- [Activity]
Repeat the lines below exactly as written, please, from the line with "AlV & P2$_1$/m" to the line with "AgCa$_2$Si & Fm-3m", both lines included, and no others.
· · ·
Computed values

formula & symmetry & case & functional & remark & result \\
\hline
CdBaO$_2$ & P3$_1$21 & - & PET-OMat-S (machine-learned potential) & without LO-TO splitting & top zone-centre optical mode 505 cm-1 \\
MgCaSi$_3$ & Pmn2$_1$ & - & DFT (PBEsol) & - & cell volume per atom 22.2 Å^3/atom \\
BeCdZn2Se4 & R3m & - & DFT (r2SCAN) & - & effective mass of electrons 0.14 mₑ \\
Hf4Zr2TiCrN4 & Imm2 & - & DFT (r2SCAN) & - & calculated bandgap 0.00 eV \\
AgCuBr6 & R-3 & - & TASK & - & average DOS within approximately ±0.2 eV of the Fermi level 0.964 states/eV per atom \\
Zn$_3$CdSe$_3$Te & P3m1 & - & DFT (r2SCAN) & - & lattice parameter a 4.137 Å; lattice parameter c 13.81 Å; ρ 5.460 g/cm^3; mean nearest-neighbor separation 2.514 Å \\
AlV & P2$_1$/m & - & DFT (r2SCAN) & - & cell volume per atom 14.1 Å^3/atom \\
AgCa$_2$Si & Fm-3m & - & DFT-LDA & - & cell volume per atom 21.9 Å^3/atom \\
In$_2$MgSe$_3$S & P1 & - & hybrid DFT (HSE06) & doubtful: it includes the strain energy of another functional's geometry & enthalpy of mixing ΔH$_{mix}$ from the I-4 end members MgIn$_2$Se$_4$ and MgIn$_2$S$_4$ 1.951 meV per atom \\
Pb$_4$GeSe$_3$Te$_2$ & R3m & - & hybrid DFT (HSE06) & doubtful: the cells may differ in a second way, such as a distortion that only some of them made, so their differences needn't come from the stated change & calculated bandgap 0.61 eV \\
AlCoMn$_2$ & F-43m & +3% [110]/[001] shear strain & DFT (r2SCAN) & - & mean nearest-neighbor separation 2.513 Å; minimum first-shell distance around Co 2.506 Å; d$_{max}$ from Co to its first coordination shell 2.611 Å \\
Zn$_2$Au$_2$La & I4/mmm & +1.5% axial strain along [001] at fixed cross-section & hybrid DFT (HSE06) & - & calculated bandgap 0.00 eV \\
Pt$_3$Ba & R-3m & -4.5% [11-20] uniaxial strain & BEEF-vdW & - & average DOS within approximately ±0.2 eV of the Fermi level 0.606 states/eV per atom; average Fermi velocity 5.122 10⁵ m/s; E$_{strain}$ 29.79 meV per atom; uniaxial tensile stress (negative in compression) -8.303 GPa \\
NiAs-type MgSe & P63/mmc & - & DFT (PBEsol) & - & lowest q = 0 optical phonon frequency ν$_{opt}$ (minus sign if imaginary) 124.9 cm-1; mean phonon thermal conductivity κ$_{ph}$ at a temperature of 300 K 4.963 W/mK; κ$_L$ (⊥ c, 300 K) 4.313 W/mK; c-axis lattice thermal conductivity at 300 K 6.264 W/mK; isotopically pure lattice thermal conductivity κ$_{pure}$ at 300 K, averaged over x, y and z 5.119 W/mK \\
TiNbSe4 & P2/m & - & DFT-LDA & - & average DOS within approximately ±0.2 eV of the Fermi level 0.489 states/eV per atom \\
PbSnIn$_2$ & I-4m2 & +1% [010] uniaxial strain & PBEsol+D3(BJ) & doubtful & average Fermi velocity 9.641 10⁵ m/s \\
· · ·
- [Written answer]
AlV & P2$_1$/m & - & DFT (r2SCAN) & - & cell volume per atom 14.1 Å^3/atom \\
AgCa$_2$Si & Fm-3m & - & DFT-LDA & - & cell volume per atom 21.9 Å^3/atom \\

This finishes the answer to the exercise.